For each line in the material below that holds "charge", copy that line.

= = = = =

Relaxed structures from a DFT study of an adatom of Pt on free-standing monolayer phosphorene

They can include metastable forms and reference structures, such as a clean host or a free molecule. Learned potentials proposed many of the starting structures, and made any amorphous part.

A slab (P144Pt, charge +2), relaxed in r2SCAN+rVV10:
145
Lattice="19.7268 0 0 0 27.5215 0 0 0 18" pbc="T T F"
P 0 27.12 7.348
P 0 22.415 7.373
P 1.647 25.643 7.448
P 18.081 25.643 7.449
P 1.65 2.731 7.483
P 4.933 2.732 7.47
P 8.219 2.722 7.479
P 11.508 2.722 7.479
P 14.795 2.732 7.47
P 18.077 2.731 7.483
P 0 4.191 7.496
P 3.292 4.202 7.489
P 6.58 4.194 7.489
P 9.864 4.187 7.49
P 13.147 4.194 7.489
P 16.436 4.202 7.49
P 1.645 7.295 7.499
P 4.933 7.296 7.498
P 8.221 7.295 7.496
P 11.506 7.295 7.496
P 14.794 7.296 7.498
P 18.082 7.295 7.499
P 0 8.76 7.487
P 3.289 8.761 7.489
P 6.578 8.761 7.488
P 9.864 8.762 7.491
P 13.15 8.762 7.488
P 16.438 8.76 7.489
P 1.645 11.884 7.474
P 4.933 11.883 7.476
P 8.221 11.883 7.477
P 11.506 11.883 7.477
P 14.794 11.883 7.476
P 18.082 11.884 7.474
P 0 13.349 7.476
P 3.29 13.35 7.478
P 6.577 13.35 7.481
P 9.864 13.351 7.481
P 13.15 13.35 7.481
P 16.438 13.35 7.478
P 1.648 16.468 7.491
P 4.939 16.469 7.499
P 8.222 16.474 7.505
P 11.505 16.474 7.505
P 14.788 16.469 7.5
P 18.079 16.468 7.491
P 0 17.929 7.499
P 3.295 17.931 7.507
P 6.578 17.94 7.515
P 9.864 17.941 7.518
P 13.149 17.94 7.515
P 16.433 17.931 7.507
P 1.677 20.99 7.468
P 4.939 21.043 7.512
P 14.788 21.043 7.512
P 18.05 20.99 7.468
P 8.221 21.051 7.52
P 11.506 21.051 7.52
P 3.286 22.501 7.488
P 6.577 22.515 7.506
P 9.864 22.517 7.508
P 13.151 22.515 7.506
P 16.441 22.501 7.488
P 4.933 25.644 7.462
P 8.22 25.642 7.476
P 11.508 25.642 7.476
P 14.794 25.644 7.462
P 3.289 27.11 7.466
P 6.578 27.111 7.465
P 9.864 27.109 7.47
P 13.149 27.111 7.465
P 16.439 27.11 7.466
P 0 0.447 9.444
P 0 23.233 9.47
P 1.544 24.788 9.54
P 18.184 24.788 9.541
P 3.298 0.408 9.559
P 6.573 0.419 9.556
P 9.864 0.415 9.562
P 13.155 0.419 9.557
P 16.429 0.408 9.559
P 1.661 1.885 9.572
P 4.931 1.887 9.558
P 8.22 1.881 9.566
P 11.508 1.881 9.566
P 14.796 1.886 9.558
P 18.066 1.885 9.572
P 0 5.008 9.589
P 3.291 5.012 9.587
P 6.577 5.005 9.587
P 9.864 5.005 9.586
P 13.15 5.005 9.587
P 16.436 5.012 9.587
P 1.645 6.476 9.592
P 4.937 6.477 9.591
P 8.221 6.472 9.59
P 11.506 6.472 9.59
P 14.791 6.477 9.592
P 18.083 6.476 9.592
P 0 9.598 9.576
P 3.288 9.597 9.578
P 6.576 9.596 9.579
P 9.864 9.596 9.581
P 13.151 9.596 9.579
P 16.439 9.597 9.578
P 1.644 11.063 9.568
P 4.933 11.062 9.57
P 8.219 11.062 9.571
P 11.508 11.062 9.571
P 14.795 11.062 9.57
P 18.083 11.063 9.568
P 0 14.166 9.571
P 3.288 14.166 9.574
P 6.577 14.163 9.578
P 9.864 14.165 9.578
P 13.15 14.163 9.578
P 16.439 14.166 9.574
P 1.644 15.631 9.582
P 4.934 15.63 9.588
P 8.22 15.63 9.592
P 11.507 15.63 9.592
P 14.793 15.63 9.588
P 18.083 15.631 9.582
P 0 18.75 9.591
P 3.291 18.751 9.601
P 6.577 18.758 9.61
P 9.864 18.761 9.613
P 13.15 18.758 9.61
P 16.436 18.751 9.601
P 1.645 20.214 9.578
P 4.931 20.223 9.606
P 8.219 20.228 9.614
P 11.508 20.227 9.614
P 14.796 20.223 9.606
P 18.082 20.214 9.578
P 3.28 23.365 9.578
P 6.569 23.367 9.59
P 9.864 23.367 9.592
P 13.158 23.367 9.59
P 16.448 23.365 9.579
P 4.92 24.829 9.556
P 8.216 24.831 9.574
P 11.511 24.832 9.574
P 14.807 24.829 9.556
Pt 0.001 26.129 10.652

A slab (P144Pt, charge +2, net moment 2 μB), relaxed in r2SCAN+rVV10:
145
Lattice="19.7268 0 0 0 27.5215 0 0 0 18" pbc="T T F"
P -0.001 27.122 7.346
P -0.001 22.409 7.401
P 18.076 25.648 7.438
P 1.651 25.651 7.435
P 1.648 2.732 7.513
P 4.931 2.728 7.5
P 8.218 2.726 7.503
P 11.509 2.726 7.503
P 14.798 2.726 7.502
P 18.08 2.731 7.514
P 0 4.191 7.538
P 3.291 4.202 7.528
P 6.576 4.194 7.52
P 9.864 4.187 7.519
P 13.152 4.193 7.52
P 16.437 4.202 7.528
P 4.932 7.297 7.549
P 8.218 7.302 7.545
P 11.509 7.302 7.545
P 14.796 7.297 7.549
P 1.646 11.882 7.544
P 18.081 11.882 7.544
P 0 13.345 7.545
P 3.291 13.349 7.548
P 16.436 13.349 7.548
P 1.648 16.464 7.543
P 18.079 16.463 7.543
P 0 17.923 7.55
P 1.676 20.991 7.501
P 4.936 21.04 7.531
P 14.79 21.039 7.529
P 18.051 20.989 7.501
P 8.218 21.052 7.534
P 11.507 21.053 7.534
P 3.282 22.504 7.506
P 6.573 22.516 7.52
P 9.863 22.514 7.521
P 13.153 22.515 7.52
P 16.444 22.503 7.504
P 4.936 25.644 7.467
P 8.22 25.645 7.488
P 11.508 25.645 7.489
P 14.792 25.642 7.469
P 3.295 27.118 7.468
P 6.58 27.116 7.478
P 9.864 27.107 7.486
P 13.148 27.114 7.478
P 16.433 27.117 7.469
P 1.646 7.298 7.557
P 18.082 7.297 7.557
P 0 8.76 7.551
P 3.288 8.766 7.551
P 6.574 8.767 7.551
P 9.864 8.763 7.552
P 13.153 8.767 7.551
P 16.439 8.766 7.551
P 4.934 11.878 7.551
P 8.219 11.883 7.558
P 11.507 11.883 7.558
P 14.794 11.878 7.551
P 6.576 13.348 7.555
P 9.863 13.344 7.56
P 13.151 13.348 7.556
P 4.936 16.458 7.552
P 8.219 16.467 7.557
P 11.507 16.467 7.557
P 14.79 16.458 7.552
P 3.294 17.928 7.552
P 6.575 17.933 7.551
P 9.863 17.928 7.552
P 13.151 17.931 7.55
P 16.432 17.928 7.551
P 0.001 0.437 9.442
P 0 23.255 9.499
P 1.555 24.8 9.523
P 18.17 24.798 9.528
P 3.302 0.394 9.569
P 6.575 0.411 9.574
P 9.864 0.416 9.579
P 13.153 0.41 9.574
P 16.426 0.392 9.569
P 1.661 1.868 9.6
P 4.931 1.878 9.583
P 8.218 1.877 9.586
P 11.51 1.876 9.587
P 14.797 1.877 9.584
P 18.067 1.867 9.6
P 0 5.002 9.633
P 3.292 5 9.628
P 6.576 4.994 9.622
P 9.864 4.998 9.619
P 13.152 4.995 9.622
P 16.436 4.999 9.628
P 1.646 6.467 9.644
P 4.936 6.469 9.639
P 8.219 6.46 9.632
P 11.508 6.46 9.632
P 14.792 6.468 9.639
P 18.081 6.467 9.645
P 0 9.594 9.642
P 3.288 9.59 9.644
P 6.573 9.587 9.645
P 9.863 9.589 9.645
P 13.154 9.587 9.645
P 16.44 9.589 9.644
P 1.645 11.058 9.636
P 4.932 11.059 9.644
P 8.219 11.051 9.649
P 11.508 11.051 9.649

= = = = =

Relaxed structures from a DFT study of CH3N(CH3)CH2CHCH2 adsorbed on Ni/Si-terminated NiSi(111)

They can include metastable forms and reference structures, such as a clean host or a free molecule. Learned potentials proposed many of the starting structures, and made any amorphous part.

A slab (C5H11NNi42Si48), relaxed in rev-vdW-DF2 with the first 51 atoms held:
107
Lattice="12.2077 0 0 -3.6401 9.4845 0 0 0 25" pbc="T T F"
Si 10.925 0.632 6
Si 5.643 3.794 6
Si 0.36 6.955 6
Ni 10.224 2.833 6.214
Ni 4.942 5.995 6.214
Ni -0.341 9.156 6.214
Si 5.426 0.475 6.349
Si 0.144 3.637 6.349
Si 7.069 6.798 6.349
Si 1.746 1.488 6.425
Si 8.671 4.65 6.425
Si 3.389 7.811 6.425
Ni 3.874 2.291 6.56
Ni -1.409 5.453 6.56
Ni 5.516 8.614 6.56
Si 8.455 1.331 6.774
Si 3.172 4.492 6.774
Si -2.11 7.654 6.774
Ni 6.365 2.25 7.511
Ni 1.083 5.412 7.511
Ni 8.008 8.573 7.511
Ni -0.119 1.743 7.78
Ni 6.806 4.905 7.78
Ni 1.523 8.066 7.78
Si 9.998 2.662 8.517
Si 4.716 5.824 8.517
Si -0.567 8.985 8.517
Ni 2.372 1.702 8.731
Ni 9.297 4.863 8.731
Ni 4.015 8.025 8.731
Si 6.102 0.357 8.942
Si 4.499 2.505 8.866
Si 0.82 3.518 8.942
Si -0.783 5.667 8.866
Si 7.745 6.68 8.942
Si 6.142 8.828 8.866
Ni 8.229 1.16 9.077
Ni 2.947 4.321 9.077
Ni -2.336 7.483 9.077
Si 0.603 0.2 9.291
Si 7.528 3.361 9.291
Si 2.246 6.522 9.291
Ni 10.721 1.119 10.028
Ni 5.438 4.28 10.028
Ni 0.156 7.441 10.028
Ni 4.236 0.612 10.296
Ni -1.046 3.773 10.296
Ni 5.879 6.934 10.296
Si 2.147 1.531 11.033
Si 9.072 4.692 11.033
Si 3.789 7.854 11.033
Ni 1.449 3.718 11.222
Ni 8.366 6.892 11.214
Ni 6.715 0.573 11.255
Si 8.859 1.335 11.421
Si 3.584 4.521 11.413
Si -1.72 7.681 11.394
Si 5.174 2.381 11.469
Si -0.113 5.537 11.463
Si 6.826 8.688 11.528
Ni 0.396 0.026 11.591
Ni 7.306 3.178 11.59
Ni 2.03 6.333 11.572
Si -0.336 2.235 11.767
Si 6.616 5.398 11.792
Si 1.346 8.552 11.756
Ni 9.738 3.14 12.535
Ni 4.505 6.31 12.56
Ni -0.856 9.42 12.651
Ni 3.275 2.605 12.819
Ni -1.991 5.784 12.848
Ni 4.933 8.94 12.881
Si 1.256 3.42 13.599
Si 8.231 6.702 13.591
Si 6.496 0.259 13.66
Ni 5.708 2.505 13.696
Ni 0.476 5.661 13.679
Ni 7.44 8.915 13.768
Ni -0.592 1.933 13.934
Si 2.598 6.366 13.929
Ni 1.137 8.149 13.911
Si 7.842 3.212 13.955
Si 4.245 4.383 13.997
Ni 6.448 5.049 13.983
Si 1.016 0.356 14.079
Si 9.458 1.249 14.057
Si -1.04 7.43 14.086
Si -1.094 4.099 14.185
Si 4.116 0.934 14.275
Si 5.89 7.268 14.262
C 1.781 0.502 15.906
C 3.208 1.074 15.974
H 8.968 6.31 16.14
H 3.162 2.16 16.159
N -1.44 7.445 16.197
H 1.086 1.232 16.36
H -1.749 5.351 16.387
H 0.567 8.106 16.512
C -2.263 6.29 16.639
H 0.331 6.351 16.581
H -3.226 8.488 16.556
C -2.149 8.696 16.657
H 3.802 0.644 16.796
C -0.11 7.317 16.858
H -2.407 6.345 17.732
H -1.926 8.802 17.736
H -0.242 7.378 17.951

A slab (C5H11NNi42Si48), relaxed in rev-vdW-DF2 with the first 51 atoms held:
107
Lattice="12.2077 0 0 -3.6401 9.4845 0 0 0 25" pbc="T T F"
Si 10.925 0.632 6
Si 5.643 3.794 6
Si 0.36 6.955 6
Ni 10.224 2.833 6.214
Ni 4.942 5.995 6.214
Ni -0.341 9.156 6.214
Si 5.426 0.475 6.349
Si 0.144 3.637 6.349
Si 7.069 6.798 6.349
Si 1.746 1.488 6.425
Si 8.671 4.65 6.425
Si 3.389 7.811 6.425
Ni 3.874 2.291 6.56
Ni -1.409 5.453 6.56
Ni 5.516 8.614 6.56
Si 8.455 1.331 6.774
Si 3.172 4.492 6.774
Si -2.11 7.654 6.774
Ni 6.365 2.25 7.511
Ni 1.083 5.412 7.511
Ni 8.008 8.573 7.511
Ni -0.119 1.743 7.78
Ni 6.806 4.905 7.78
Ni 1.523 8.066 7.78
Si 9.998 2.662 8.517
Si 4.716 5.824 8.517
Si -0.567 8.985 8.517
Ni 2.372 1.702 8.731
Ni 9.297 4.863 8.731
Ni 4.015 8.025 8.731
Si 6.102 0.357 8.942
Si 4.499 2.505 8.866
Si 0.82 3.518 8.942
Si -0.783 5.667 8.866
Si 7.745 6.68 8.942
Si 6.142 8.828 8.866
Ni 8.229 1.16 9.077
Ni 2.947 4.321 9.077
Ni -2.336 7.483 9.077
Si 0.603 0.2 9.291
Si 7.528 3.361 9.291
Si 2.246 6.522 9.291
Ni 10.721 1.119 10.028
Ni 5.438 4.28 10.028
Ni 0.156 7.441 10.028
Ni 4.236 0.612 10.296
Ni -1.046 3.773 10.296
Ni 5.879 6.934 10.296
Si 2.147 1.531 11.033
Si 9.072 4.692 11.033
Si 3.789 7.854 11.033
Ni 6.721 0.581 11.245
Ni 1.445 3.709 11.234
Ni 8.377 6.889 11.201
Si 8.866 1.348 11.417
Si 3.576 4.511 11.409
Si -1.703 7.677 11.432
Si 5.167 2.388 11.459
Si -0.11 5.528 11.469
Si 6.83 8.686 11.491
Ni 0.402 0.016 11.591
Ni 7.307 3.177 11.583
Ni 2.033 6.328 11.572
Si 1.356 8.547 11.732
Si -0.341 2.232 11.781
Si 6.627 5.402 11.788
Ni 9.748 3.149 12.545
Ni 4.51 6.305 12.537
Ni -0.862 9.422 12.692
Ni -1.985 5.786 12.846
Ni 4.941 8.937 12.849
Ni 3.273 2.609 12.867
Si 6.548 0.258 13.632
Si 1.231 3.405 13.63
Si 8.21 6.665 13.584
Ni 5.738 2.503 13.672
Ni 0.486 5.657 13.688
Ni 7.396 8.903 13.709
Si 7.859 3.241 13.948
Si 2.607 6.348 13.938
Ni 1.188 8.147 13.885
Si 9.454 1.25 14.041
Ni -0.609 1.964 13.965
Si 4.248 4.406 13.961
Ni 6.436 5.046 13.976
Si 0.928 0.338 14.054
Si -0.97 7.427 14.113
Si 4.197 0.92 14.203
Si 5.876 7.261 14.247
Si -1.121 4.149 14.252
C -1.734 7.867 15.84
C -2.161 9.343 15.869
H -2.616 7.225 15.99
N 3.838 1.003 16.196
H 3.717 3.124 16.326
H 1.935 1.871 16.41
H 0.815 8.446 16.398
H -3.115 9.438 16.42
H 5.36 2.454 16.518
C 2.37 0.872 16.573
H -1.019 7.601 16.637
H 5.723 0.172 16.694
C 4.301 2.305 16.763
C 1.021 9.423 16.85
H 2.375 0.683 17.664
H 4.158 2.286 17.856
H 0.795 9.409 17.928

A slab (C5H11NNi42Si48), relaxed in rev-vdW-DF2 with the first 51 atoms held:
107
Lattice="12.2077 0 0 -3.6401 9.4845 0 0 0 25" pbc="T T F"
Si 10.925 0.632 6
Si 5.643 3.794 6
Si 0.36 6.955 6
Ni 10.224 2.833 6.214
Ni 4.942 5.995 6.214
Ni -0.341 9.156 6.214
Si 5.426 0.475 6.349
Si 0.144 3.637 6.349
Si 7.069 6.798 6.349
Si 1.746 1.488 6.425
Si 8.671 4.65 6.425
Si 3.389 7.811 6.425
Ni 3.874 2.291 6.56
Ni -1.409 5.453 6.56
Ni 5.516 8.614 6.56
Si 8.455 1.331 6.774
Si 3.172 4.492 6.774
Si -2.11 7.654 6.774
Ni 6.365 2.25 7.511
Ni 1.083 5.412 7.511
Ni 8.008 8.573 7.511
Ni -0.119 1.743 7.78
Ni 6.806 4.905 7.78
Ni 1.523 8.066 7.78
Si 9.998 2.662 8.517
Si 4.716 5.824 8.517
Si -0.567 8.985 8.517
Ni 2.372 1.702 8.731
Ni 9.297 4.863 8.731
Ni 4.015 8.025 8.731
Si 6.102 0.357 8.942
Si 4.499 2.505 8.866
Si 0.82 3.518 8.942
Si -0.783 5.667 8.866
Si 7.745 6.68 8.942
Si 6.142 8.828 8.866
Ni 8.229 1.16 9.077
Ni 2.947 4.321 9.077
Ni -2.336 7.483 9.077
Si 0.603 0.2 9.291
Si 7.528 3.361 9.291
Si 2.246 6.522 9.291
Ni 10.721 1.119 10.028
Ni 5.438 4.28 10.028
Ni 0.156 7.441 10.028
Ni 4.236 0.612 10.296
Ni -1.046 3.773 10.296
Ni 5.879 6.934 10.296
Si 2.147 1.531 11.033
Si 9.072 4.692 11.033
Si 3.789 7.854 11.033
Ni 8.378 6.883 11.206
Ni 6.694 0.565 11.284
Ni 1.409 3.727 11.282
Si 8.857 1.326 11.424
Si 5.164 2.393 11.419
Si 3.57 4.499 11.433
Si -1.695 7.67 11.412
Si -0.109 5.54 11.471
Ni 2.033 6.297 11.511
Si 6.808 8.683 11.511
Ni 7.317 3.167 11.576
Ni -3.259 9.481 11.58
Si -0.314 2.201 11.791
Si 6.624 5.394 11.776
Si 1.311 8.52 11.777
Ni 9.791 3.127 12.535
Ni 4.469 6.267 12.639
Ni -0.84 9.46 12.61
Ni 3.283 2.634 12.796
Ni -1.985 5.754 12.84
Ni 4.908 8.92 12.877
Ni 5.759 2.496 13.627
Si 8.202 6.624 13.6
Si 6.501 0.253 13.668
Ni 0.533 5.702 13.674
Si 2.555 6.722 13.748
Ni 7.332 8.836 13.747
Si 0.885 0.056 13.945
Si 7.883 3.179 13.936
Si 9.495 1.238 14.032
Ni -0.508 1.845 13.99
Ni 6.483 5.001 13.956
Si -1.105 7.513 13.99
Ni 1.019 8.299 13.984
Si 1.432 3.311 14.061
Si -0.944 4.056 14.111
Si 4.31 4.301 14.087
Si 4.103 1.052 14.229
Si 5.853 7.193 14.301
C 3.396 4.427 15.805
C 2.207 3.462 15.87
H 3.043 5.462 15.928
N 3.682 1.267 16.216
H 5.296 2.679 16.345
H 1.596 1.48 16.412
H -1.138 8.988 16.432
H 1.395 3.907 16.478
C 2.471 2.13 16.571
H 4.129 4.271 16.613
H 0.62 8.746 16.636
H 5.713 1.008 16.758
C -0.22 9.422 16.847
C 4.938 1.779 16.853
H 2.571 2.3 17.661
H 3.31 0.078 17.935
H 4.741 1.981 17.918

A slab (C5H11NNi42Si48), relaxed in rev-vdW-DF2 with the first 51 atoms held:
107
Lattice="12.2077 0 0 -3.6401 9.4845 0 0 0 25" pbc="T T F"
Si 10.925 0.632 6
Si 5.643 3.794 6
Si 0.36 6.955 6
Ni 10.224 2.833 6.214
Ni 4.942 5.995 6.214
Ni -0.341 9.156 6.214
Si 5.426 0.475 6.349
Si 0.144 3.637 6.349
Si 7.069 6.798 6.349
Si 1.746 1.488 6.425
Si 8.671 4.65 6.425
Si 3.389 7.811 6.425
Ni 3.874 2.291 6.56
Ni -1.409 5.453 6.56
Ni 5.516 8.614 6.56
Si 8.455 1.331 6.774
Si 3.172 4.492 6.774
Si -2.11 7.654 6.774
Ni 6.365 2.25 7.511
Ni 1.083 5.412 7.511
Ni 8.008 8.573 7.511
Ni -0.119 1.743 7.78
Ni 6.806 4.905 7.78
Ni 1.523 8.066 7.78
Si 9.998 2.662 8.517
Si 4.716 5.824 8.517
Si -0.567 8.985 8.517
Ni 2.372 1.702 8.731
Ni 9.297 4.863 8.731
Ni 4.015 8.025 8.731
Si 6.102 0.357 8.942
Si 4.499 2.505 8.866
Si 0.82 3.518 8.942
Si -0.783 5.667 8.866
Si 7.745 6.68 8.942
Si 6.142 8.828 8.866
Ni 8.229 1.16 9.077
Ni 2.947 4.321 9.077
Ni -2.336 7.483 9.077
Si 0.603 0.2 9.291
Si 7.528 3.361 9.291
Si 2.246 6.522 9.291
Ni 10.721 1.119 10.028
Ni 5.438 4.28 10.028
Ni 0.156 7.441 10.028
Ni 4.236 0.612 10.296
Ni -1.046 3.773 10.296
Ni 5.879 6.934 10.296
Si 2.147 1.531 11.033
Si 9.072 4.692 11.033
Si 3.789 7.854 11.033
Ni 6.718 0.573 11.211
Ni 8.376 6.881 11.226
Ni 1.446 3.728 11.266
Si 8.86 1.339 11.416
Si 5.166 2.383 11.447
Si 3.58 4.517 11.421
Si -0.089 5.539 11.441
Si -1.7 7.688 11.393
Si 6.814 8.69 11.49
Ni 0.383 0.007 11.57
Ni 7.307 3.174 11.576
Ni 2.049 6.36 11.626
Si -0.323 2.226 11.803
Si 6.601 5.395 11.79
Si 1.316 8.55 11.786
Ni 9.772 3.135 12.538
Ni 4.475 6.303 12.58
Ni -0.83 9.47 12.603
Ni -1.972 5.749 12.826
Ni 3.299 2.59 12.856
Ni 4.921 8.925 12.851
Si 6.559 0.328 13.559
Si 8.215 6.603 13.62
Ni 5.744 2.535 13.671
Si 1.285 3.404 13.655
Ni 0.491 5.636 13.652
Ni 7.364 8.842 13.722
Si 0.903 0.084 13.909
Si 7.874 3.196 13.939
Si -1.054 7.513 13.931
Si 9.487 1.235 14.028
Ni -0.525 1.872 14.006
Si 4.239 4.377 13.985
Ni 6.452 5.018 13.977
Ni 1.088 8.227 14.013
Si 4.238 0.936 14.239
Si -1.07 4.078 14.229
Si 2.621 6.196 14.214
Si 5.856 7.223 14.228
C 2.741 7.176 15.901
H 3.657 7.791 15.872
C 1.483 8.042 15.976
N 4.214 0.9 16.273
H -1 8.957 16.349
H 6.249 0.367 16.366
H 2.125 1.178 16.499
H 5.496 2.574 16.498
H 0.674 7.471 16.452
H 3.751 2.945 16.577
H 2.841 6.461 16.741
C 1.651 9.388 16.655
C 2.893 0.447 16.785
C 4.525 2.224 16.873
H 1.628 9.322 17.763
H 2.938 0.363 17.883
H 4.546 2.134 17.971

= = = = =

TASK ANSWER:
A slab (P144Pt, charge +2), relaxed in r2SCAN+rVV10:
A slab (P144Pt, charge +2, net moment 2 μB), relaxed in r2SCAN+rVV10:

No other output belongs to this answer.